## REQUIRED ACTION
The answer should contain every entry below, copied exactly.

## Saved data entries
++++++

Simulation summary

crystal & symmetry & method & ΔE$_{g}$ (smallest vertical gap minus band gap, HSE06 with SOC) [eV] & decrease in the HSE06 bandgap on including SOC [eV] \\
\hline
PdGeS & Pca2$_{1}$, #29 & HSE06 with spin-orbit coupling & 0.46 & 0.01 \\
Ca2Sb2S5 & P21/c & HSE06 with spin-orbit coupling & 0.00 & 0.05 \\
CuAu-I ordered InGaAs$_{2}$ & P-4m2, #115 & HSE06 with spin-orbit coupling & 0.00 & 0.12 \\
CdAl$_{2}$O$_{4}$ & R-3, #148 & HSE06 with spin-orbit coupling & 0.05 & 0.00 \\
Cd$_{4}$Te$_{3}$S & Pmm2, #25 & HSE06 with spin-orbit coupling & 0.00 & 0.21 \\
ZnSnAsP & I2$_{1}$2$_{1}$2$_{1}$, #24 & HSE06 with spin-orbit coupling & 0.00 & 0.07 \\
PtTe$_{2}$Cl$_{6}$ & P-1, #2 & HSE06 with spin-orbit coupling & 0.36 & -0.01 \\
CaAl$_{2}$O$_{4}$ & P2$_{1}$/m, #11 & HSE06 with spin-orbit coupling & 0.00 & 0.00 \\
Calculated properties

| formula | space group | case | functional | remark | result |
|---|---|---|---|---|---|
| trigonal BiPd2S6Zr | #164 | - | r2SCAN+rVV10 | the magnetic order is undecided | magnetic moment 0.05 μB per atom |
| monoclinic Ag2AlInO4 | #7 | - | r2SCAN | - | crystal density 6.06 g/cm3; E_hull (compound itself excluded from the hull) 169 meV atom⁻¹; cohesion energy 4.43 eV per atom |
| tetragonal Co8Mn | #139 | - | r2SCAN | - | atomic volume 11.2 A^3/atom |
| In6B | Imm2 | - | r2SCAN | - | magnetic moment 0.00 μB per atom |
| Li2Fe3O5 | Pnna | - | r2SCAN+U | - | maximum on-site magnetic moment 3.71 μB; μ_0M 0.00 T; energy change from FM to the most stable non-FM ordering -206 meV per magnetic atom |
| Rh2MnSi | Fm-3m | - | r2SCAN+rVV10 | - | magnetic moment 1.25 μB per atom |
| rhombohedral AsCa3P | #161 | - | the RPA on formation and cohesion (on r2SCAN's orbitals) | - | cohesive energy E_coh from ACFDT-RPA 3.39 eV per atom |
| tetragonal AlCu8Mn4Ni3 | #123 | - | r2SCAN | - | atomic volume 12.0 A^3/atom |
| orthorhombic Au2F6O2 | #72 | - | r2SCAN+rVV10 | - | formation energy -0.91 eV per atom |
| rhombohedral Ni3O8SnTe | #166 | - | r2SCAN+U | the magnetic order is undecided | maximum on-site magnetic moment 1.34 μB; μ_0M 0.30 T; spin polarization ratio at the Fermi energy (absolute value) 98 %; energy change from FM to the most stable non-FM ordering 3 meV per magnetic atom |
| orthorhombic ClF3Tc | #44 | - | r2SCAN+rVV10 | - | magnetic moment 0.00 μB per atom |
| orthorhombic AsCuFeO5 | #58 | - | r2SCAN | - | magnetic moment 0.00 μB per atom |
| rhombohedral HfMgO6ScTi | #146 | - | r2SCAN | - | bulk modulus K 177 GPa |
| hexagonal CCaCr | #194 | double counting: fixed, bands: pbesol, kelvin: 600 | PBEsol+DMFT at 600 K with a fixed double counting | - | relative DMFT spectral weight of the magnetic ions at the poorer gap edge (taken as 0 for no gap or a gap set by a wide band) 0.00 % |
| tetragonal BiCo2F2MoNO4 | #107 | - | r2SCAN+rVV10 | - | calculated E_g (direct) 0.70 eV |
| rhombohedral NaO3Ru | #167 | - | HSE06 | - | calculated band gap 1.44 eV |
| triclinic BiMoSbSe5 | #1 | - | r2SCAN+rVV10 | - | atomic volume 27.4 A^3/atom |
| tetragonal Ag2InScTe4 | #82 | (110)-oriented surface | r2SCAN | - | γ_surf 0.29 J/m² |
| double perovskite Ca2CrO6Os | - | - | r2SCANh | - | energy gap at the r²SCANh level 1.82 eV; E_g,dir − E_g (r2SCANh) 0.48 eV |
| MnMoO4 | P-421m | - | a test of r2SCAN+U's magnetic order (no splitting calculated) | not an altermagnet | mean altermagnetic spin-splitting energy calculated with the HSE06 hybrid functional 0.000 eV |
| cubic AlHfPt | #216 | (100)-oriented surface | r2SCAN | - | γ_surf 1.76 J/m² |
| monoclinic Cl3CrH4N | #14 | - | r2SCAN+rVV10 | - | calculated band gap 1.49 eV |
| trigonal OTi6 | #162 | - | PBEsol+DMFT at 600 K with a fixed double counting | - | relative DMFT spectral weight of the magnetic ions at the poorer gap edge (taken as 0 for no gap or a gap set by a wide band) 0.00 % |
| CdZn2S3 | Cc | (33-1) surface | r2SCAN | - | γ_surf 0.51 J/m² |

++++++

## ANSWER BELOW
Simulation summary

crystal & symmetry & method & ΔE$_{g}$ (smallest vertical gap minus band gap, HSE06 with SOC) [eV] & decrease in the HSE06 bandgap on including SOC [eV] \\
\hline
PdGeS & Pca2$_{1}$, #29 & HSE06 with spin-orbit coupling & 0.46 & 0.01 \\
Ca2Sb2S5 & P21/c & HSE06 with spin-orbit coupling & 0.00 & 0.05 \\
CuAu-I ordered InGaAs$_{2}$ & P-4m2, #115 & HSE06 with spin-orbit coupling & 0.00 & 0.12 \\
CdAl$_{2}$O$_{4}$ & R-3, #148 & HSE06 with spin-orbit coupling & 0.05 & 0.00 \\
Cd$_{4}$Te$_{3}$S & Pmm2, #25 & HSE06 with spin-orbit coupling & 0.00 & 0.21 \\
ZnSnAsP & I2$_{1}$2$_{1}$2$_{1}$, #24 & HSE06 with spin-orbit coupling & 0.00 & 0.07 \\
PtTe$_{2}$Cl$_{6}$ & P-1, #2 & HSE06 with spin-orbit coupling & 0.36 & -0.01 \\
CaAl$_{2}$O$_{4}$ & P2$_{1}$/m, #11 & HSE06 with spin-orbit coupling & 0.00 & 0.00 \\
Calculated properties

| formula | space group | case | functional | remark | result |
|---|---|---|---|---|---|
| trigonal BiPd2S6Zr | #164 | - | r2SCAN+rVV10 | the magnetic order is undecided | magnetic moment 0.05 μB per atom |
| monoclinic Ag2AlInO4 | #7 | - | r2SCAN | - | crystal density 6.06 g/cm3; E_hull (compound itself excluded from the hull) 169 meV atom⁻¹; cohesion energy 4.43 eV per atom |
| tetragonal Co8Mn | #139 | - | r2SCAN | - | atomic volume 11.2 A^3/atom |
| In6B | Imm2 | - | r2SCAN | - | magnetic moment 0.00 μB per atom |
| Li2Fe3O5 | Pnna | - | r2SCAN+U | - | maximum on-site magnetic moment 3.71 μB; μ_0M 0.00 T; energy change from FM to the most stable non-FM ordering -206 meV per magnetic atom |
| Rh2MnSi | Fm-3m | - | r2SCAN+rVV10 | - | magnetic moment 1.25 μB per atom |
| rhombohedral AsCa3P | #161 | - | the RPA on formation and cohesion (on r2SCAN's orbitals) | - | cohesive energy E_coh from ACFDT-RPA 3.39 eV per atom |
| tetragonal AlCu8Mn4Ni3 | #123 | - | r2SCAN | - | atomic volume 12.0 A^3/atom |
| orthorhombic Au2F6O2 | #72 | - | r2SCAN+rVV10 | - | formation energy -0.91 eV per atom |
| rhombohedral Ni3O8SnTe | #166 | - | r2SCAN+U | the magnetic order is undecided | maximum on-site magnetic moment 1.34 μB; μ_0M 0.30 T; spin polarization ratio at the Fermi energy (absolute value) 98 %; energy change from FM to the most stable non-FM ordering 3 meV per magnetic atom |
| orthorhombic ClF3Tc | #44 | - | r2SCAN+rVV10 | - | magnetic moment 0.00 μB per atom |
| orthorhombic AsCuFeO5 | #58 | - | r2SCAN | - | magnetic moment 0.00 μB per atom |
| rhombohedral HfMgO6ScTi | #146 | - | r2SCAN | - | bulk modulus K 177 GPa |
| hexagonal CCaCr | #194 | double counting: fixed, bands: pbesol, kelvin: 600 | PBEsol+DMFT at 600 K with a fixed double counting | - | relative DMFT spectral weight of the magnetic ions at the poorer gap edge (taken as 0 for no gap or a gap set by a wide band) 0.00 % |
| tetragonal BiCo2F2MoNO4 | #107 | - | r2SCAN+rVV10 | - | calculated E_g (direct) 0.70 eV |
| rhombohedral NaO3Ru | #167 | - | HSE06 | - | calculated band gap 1.44 eV |
| triclinic BiMoSbSe5 | #1 | - | r2SCAN+rVV10 | - | atomic volume 27.4 A^3/atom |
| tetragonal Ag2InScTe4 | #82 | (110)-oriented surface | r2SCAN | - | γ_surf 0.29 J/m² |
| double perovskite Ca2CrO6Os | - | - | r2SCANh | - | energy gap at the r²SCANh level 1.82 eV; E_g,dir − E_g (r2SCANh) 0.48 eV |
| MnMoO4 | P-421m | - | a test of r2SCAN+U's magnetic order (no splitting calculated) | not an altermagnet | mean altermagnetic spin-splitting energy calculated with the HSE06 hybrid functional 0.000 eV |
| cubic AlHfPt | #216 | (100)-oriented surface | r2SCAN | - | γ_surf 1.76 J/m² |
| monoclinic Cl3CrH4N | #14 | - | r2SCAN+rVV10 | - | calculated band gap 1.49 eV |
| trigonal OTi6 | #162 | - | PBEsol+DMFT at 600 K with a fixed double counting | - | relative DMFT spectral weight of the magnetic ions at the poorer gap edge (taken as 0 for no gap or a gap set by a wide band) 0.00 % |
| CdZn2S3 | Cc | (33-1) surface | r2SCAN | - | γ_surf 0.51 J/m² |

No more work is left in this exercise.